• **REQUIREMENT**
Write out the material below exactly, beginning at the line that contains "[ML-r2SCAN meta-GGA] amorphous" and ending with its last line, both ends included; write nothing else.
################
Properties predicted by machine learning for materials that may not exist (not first-principles results):

ML-r2SCAN run on (001)-oriented tetragonal HoCr4Al8 surface in I4/mmm finished: tensile surface stress averaged over directions = 1.00 N/m
ML-r2SCAN run on Ru6BiPt12 in R-3, (21-31) surface finished: tensile surface stress averaged over directions = 3.38 N/m
ML-r2SCAN+U run on RbKCoO3 in P21/m, (012) surface finished: tensile surface stress averaged over directions = 0.22 N/m
ML-r2SCAN run on (10-10)-oriented trigonal ZrMo3O8 surface in P-3m1 finished: tensile surface stress averaged over directions = -0.29 N/m
ML-r2SCAN+rVV10 run on Ac2SnS in I41/amd, (001) surface finished: tensile surface stress averaged over directions = 0.91 N/m
ML-r2SCAN+U run on (010)-oriented orthorhombic Co2(SO3)F2 surface in Pnma finished: tensile surface stress averaged over directions = 0.84 N/m
ML-r2SCAN run on (103)-oriented orthorhombic SrZn2Ga5 surface in Immm finished: tensile surface stress averaged over directions = 1.41 N/m
ML-r2SCAN run on (001)-oriented tetragonal ThFe2Ge2 surface in I4/mmm finished: tensile surface stress averaged over directions = 1.23 N/m
ML-r2SCAN run on (100)-oriented cubic GaPd surface in Pm-3m finished: tensile surface stress averaged over directions = 1.22 N/m
ML-r2SCAN+rVV10 run on (101)-oriented tetragonal NaMg2InSe4 surface in I-42m finished: tensile surface stress averaged over directions = 0.06 N/m
ML-r2SCAN run on (112)-oriented orthorhombic Mg16Ag2Ge3B surface in Pmm2 finished: tensile surface stress averaged over directions = 0.97 N/m
ML-r2SCAN run on (210)-oriented orthorhombic CdVO3Cl surface in Pnma finished: tensile surface stress averaged over directions = 0.75 N/m
ML-r2SCAN+rVV10 run on PbS2 in I4/mcm, (101) surface finished: tensile surface stress averaged over directions = 0.30 N/m
ML-r2SCAN run on (013)-oriented orthorhombic Be2Si surface in Pnma finished: tensile surface stress averaged over directions = 1.21 N/m
ML-r2SCAN+rVV10 run on (0001)-oriented hexagonal LaMg3P3 surface in P63/mmc finished: tensile surface stress averaged over directions = 0.03 N/m
ML-r2SCAN run on (001)-oriented monoclinic La4Fe7Ge6 surface in C2/m finished: tensile surface stress averaged over directions = 1.21 N/m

Predictions of a model fitted to DFT for known or invented materials

[ML-r2SCAN meta-GGA] Mo₃Re/Al₂O₃ (remark: a learned potential made the glass): ideal work of separation with unrelaxed surfaces = 2.36 J/m²
[ML-r²SCAN with HSE06 band edges] Bi₂Si₂O₇ (space group C2/m), N_O center, in the growth environment that most promotes this defect (remark: further charges may be stable): defect formation enthalpy with the Fermi energy at midgap = 2.34 eV
[ML-r²SCAN with HSE06's shift] amorphous Hf50B33Ca11Ba6 oxynitride with 30% N (remark: a learned potential made the glass; this method failed a lab check): estimated optical gap E_opt from Tauc extrapolation = 4.00 eV
[ML-r2SCAN meta-GGA] Mg₂CoAuF₁₂ (space group I4̄m2): modulus of rigidity = 27.4 GPa
[ML-r²SCAN+rVV10] MgIn2SiAs4 (space group I-42m), (001) surface, from the bulk band edges: ionization potential = 4.95 eV
[ML-r²SCAN+rVV10] amorphous Si23As13La16Zr48 (remark: a learned potential made the glass): formation energy = -0.73 eV per atom
[ML-r2SCAN meta-GGA] amorphous Si₀.₇₇Al₀.₁₄Ti₀.₀₉O₀.₉₈₅N₀.₆₃ (remark: a learned potential made the glass): formation energy = -2.14 eV per atom
[ML-r2SCAN meta-GGA] Zr3Se (space group Pnma), (111) surface: specific surface energy = 1.52 J/m²
[ML-r²SCAN+rVV10 with HSE06 band edges] monolayer GaSe on TiTe2 (remark: this method failed a lab check): E_c − E_F at the interface = 1.58 eV
[ML-r2SCAN meta-GGA] Sr₂Ni₃ (110) surface (space group Cmce): vacuum work function = 2.50 eV
[ML-r2SCAN meta-GGA] Ti₂AlC/Si(001), with segregated Al: γ_int = 0.10 J/m²
[ML-r²SCAN+rVV10] tetragonal PrOCl(001)/cubic PbTe(100) (remark: this method failed a lab check): work of separation W_sep = 0.31 J/m²
[ML-r2SCAN meta-GGA] VPd₂/ZnSe(110): γ_int = 0.88 J/m²
[ML-HSE06 + spin-orbit coupling] In0.375Ga0.625As/In0.25Ga0.75As0.625P0.375 on AlSb(001) (remark: this method failed a lab check): CBM of In₀.₂₅Ga₀.₇₅As₀.₆₂₅P₀.₃₇₅ relative to In₀.₃₇₅Ga₀.₆₂₅As = 0.20 eV
[ML-HSE06 + spin-orbit coupling] junction between InP and Hg₀.₆₈₇₅Cd₀.₃₁₂₅S, coherently strained to (001)-oriented InP (remark: this method failed a lab check): VBM of InP relative to Hg₀.₆₈₇₅Cd₀.₃₁₂₅S = 0.25 eV
[ML-r²SCAN+U] FeINO₆ (space group Cmme): hole effective mass m_p* = 6.5 m₀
################
• **RESULT**
[ML-r2SCAN meta-GGA] amorphous Si₀.₇₇Al₀.₁₄Ti₀.₀₉O₀.₉₈₅N₀.₆₃ (remark: a learned potential made the glass): formation energy = -2.14 eV per atom
[ML-r2SCAN meta-GGA] Zr3Se (space group Pnma), (111) surface: specific surface energy = 1.52 J/m²
[ML-r²SCAN+rVV10 with HSE06 band edges] monolayer GaSe on TiTe2 (remark: this method failed a lab check): E_c − E_F at the interface = 1.58 eV
[ML-r2SCAN meta-GGA] Sr₂Ni₃ (110) surface (space group Cmce): vacuum work function = 2.50 eV
[ML-r2SCAN meta-GGA] Ti₂AlC/Si(001), with segregated Al: γ_int = 0.10 J/m²
[ML-r²SCAN+rVV10] tetragonal PrOCl(001)/cubic PbTe(100) (remark: this method failed a lab check): work of separation W_sep = 0.31 J/m²
[ML-r2SCAN meta-GGA] VPd₂/ZnSe(110): γ_int = 0.88 J/m²
[ML-HSE06 + spin-orbit coupling] In0.375Ga0.625As/In0.25Ga0.75As0.625P0.375 on AlSb(001) (remark: this method failed a lab check): CBM of In₀.₂₅Ga₀.₇₅As₀.₆₂₅P₀.₃₇₅ relative to In₀.₃₇₅Ga₀.₆₂₅As = 0.20 eV
[ML-HSE06 + spin-orbit coupling] junction between InP and Hg₀.₆₈₇₅Cd₀.₃₁₂₅S, coherently strained to (001)-oriented InP (remark: this method failed a lab check): VBM of InP relative to Hg₀.₆₈₇₅Cd₀.₃₁₂₅S = 0.25 eV
[ML-r²SCAN+U] FeINO₆ (space group Cmme): hole effective mass m_p* = 6.5 m₀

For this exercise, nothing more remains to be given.